_What you need to do_:
From the entries, return every line where the string "slab" shows up.

[Opening Input data section]

{"formula": "Sn2SeS3", "case": "2D form", "xc": "HSE06@PBE", "ionization energy [eV]": 7.0}
{"formula": "Au3Li", "sg": "Pm-3m", "xc": "DFT (PBE)", "remark": "doubtful", "density of states within about 0.2 eV of the Fermi level [states/eV per atom]": 0.257}
{"formula": "MnCl2", "sg": "Ccce", "case": "In substituting for Mn, 1 in 8", "xc": "PBE+D3(BJ)", "lattice constant a [Å]": 5.502, "lattice constant b [Å]": 5.503, "lattice constant c [Å]": 10.26, "mean distance from the doped site to its 4 nearest neighbours [Å]": 2.597, "change in volume per atom [%]": 3.843}
{"formula": "Zr3Hf3C2N2", "sg": "P1", "case": "neutral Zr vacancy defect (v_Zr) (next to 3 C), periodic cell with 30 atoms", "xc": "DFT-LDA", "density of states within about 0.4 eV of the Fermi level [states/eV per atom]": 0.463}
{"formula": "Sc2Se3(010) surface", "sg": "Pnma", "case": "5.7 Å slab", "xc": "PW91", "ionization energy [eV]": 5.8}
{"formula": "HgMgO2(11-20) surface", "sg": "P3m1", "case": "5.1 Å slab", "xc": "DFT (PBE)", "remark": "doubtful: it includes the strain energy of another functional's geometry", "surface energy [J/m2]": 0.9}
{"formula": "SnSTe", "sg": "P3m1", "case": "2D form, layer number N = 1", "xc": "PBE+D3(BJ)", "energy of formation [eV/atom]": -0.1}
{"formula": "Ga2NP(11-20) surface", "sg": "P3m1", "case": "7.1 Å slab", "xc": "PW91", "ionization energy [eV]": 5.4}
{"formula": "Al2PAs(11-20) surface", "sg": "R3m", "case": "7.9 Å slab", "xc": "PET-OMat-S (machine-learned potential)", "surface energy [J/m2]": 0.8}
{"formula": "ZrN(10-10) surface", "sg": "P6_3/mmc", "case": "8.2 Å slab", "xc": "DFT (PBEsol)", "density of states within about 0.2 eV of the Fermi level [states/eV per atom]": 0.383}
{"formula": "In4Cu(110) surface", "sg": "Ccce", "case": "8.2 Å slab", "xc": "DFT-LDA", "remark": "doubtful", "density of states within about 0.2 eV of the Fermi level [states/eV per atom]": 0.480}
{"formula": "Ti5ZrN6(010) surface", "sg": "C2/m", "case": "4.6 Å slab", "xc": "DFT-LDA", "remark": "doubtful: it includes the strain energy of another functional's geometry", "surface energy [J/m2]": 3.4}
{"formula": "Ga2InAl3Te4S4", "sg": "Pm", "xc": "r2SCAN meta-GGA", "remark": "doubtful: it includes the strain energy of another functional's geometry", "energy of formation [eV/atom]": -0.6}
{"formula": "Co2GeSi", "sg": "P2_1", "xc": "DFT (PBE)", "volume [Å³/atom]": 12}
{"formula": "BiInPBr", "case": "S-for-Br substitution (S_Br) in a sheet, biaxial strain ε_∥ = +2%, S doping level 11.1%", "xc": "DFT (PBEsol)", "remark": "doubtful", "net spin moment of the cell [μB]": 0.454, "largest spin moment on one atom [μB]": 0.038}
{"formula": "AlBN2", "sg": "P3m1", "case": "(11-20) surface, 8.6 Å film", "xc": "PET-OMAD-S (machine-learned potential)", "surface energy [J/m2]": 1.0}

[Closing Input data section]

_Expected answer_:
{"formula": "Sc2Se3(010) surface", "sg": "Pnma", "case": "5.7 Å slab", "xc": "PW91", "ionization energy [eV]": 5.8}
{"formula": "HgMgO2(11-20) surface", "sg": "P3m1", "case": "5.1 Å slab", "xc": "DFT (PBE)", "remark": "doubtful: it includes the strain energy of another functional's geometry", "surface energy [J/m2]": 0.9}
{"formula": "Ga2NP(11-20) surface", "sg": "P3m1", "case": "7.1 Å slab", "xc": "PW91", "ionization energy [eV]": 5.4}
{"formula": "Al2PAs(11-20) surface", "sg": "R3m", "case": "7.9 Å slab", "xc": "PET-OMat-S (machine-learned potential)", "surface energy [J/m2]": 0.8}
{"formula": "ZrN(10-10) surface", "sg": "P6_3/mmc", "case": "8.2 Å slab", "xc": "DFT (PBEsol)", "density of states within about 0.2 eV of the Fermi level [states/eV per atom]": 0.383}
{"formula": "In4Cu(110) surface", "sg": "Ccce", "case": "8.2 Å slab", "xc": "DFT-LDA", "remark": "doubtful", "density of states within about 0.2 eV of the Fermi level [states/eV per atom]": 0.480}
{"formula": "Ti5ZrN6(010) surface", "sg": "C2/m", "case": "4.6 Å slab", "xc": "DFT-LDA", "remark": "doubtful: it includes the strain energy of another functional's geometry", "surface energy [J/m2]": 3.4}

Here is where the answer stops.